Problem: Within the listing below, the lines to output run from the one containing "of -0.9 eV." through the one containing "When CaLi2O4 (P2/c)"; copy them exactly and nothing else.

··· Data for this exercise ···

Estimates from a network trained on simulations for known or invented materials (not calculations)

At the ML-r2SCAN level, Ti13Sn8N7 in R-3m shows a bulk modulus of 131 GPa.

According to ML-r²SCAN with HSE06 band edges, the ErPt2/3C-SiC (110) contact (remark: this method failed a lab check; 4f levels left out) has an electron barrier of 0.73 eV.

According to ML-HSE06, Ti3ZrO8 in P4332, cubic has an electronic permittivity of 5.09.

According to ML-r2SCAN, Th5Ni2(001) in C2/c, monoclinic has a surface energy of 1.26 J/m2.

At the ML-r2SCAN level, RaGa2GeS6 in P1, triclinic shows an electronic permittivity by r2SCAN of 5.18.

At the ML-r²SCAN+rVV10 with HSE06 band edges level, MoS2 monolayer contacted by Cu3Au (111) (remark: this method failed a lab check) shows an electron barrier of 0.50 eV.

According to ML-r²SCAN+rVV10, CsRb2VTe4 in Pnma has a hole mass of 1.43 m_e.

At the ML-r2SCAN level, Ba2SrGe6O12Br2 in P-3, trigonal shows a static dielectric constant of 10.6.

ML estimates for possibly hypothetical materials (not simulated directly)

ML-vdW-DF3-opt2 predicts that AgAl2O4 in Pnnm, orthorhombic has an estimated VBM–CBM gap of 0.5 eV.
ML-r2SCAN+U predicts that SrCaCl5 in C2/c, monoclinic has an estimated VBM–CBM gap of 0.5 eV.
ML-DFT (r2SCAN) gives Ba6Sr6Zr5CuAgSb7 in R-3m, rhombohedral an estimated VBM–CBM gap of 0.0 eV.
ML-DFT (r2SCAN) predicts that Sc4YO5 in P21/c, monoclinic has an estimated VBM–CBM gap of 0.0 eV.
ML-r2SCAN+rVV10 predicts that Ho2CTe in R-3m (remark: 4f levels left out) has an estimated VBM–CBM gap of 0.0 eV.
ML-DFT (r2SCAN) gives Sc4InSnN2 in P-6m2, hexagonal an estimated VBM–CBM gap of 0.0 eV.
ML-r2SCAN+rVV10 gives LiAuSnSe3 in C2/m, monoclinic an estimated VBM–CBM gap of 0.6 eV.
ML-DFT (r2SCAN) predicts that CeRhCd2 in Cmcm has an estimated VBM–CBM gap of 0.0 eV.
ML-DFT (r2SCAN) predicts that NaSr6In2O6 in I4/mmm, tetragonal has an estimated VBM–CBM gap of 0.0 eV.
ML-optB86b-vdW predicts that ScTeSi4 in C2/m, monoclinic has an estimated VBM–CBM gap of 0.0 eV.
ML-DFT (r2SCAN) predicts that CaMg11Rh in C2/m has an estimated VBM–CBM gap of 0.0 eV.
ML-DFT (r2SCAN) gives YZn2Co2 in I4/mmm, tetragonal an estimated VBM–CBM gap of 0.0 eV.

···
··· Data for this exercise ···

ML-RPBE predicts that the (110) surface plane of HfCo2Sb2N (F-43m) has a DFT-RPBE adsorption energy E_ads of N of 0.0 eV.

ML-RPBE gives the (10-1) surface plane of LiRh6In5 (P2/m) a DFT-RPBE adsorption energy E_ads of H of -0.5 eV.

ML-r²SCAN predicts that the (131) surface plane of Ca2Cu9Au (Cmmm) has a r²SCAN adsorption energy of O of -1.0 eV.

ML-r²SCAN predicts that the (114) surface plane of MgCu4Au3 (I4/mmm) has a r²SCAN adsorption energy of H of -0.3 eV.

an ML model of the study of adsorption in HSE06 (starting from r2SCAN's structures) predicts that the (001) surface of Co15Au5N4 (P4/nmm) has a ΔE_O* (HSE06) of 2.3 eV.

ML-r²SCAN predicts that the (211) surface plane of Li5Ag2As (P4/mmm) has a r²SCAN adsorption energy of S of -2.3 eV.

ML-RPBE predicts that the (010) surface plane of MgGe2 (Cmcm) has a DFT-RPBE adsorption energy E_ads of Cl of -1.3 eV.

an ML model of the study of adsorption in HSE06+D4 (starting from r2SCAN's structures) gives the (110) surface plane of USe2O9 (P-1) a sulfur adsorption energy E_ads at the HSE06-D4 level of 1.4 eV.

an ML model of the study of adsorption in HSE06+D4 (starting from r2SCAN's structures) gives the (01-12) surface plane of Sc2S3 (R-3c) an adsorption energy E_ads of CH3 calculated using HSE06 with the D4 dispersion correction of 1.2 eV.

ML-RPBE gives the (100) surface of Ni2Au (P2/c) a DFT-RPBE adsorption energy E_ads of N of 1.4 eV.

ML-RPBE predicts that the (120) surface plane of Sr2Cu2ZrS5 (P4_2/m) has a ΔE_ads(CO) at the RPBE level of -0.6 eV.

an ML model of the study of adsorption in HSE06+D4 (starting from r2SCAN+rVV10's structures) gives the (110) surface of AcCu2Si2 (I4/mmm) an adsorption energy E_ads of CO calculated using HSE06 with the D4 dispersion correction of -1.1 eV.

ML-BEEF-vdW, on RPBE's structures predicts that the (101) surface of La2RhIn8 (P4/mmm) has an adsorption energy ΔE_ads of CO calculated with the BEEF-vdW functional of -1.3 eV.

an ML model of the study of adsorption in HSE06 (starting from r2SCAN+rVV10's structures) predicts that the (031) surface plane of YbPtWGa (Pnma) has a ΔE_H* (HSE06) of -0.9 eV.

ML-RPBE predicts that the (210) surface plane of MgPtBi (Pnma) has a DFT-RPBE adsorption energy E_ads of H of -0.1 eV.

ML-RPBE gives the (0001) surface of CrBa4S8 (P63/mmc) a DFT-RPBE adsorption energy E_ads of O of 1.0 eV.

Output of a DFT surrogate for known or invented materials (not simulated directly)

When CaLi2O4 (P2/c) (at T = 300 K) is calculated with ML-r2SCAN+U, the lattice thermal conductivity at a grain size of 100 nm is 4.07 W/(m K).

···

Reply:
an ML model of the study of adsorption in HSE06 (starting from r2SCAN+rVV10's structures) predicts that the (031) surface plane of YbPtWGa (Pnma) has a ΔE_H* (HSE06) of -0.9 eV.

ML-RPBE predicts that the (210) surface plane of MgPtBi (Pnma) has a DFT-RPBE adsorption energy E_ads of H of -0.1 eV.

ML-RPBE gives the (0001) surface of CrBa4S8 (P63/mmc) a DFT-RPBE adsorption energy E_ads of O of 1.0 eV.

Output of a DFT surrogate for known or invented materials (not simulated directly)

When CaLi2O4 (P2/c) (at T = 300 K) is calculated with ML-r2SCAN+U, the lattice thermal conductivity at a grain size of 100 nm is 4.07 W/(m K).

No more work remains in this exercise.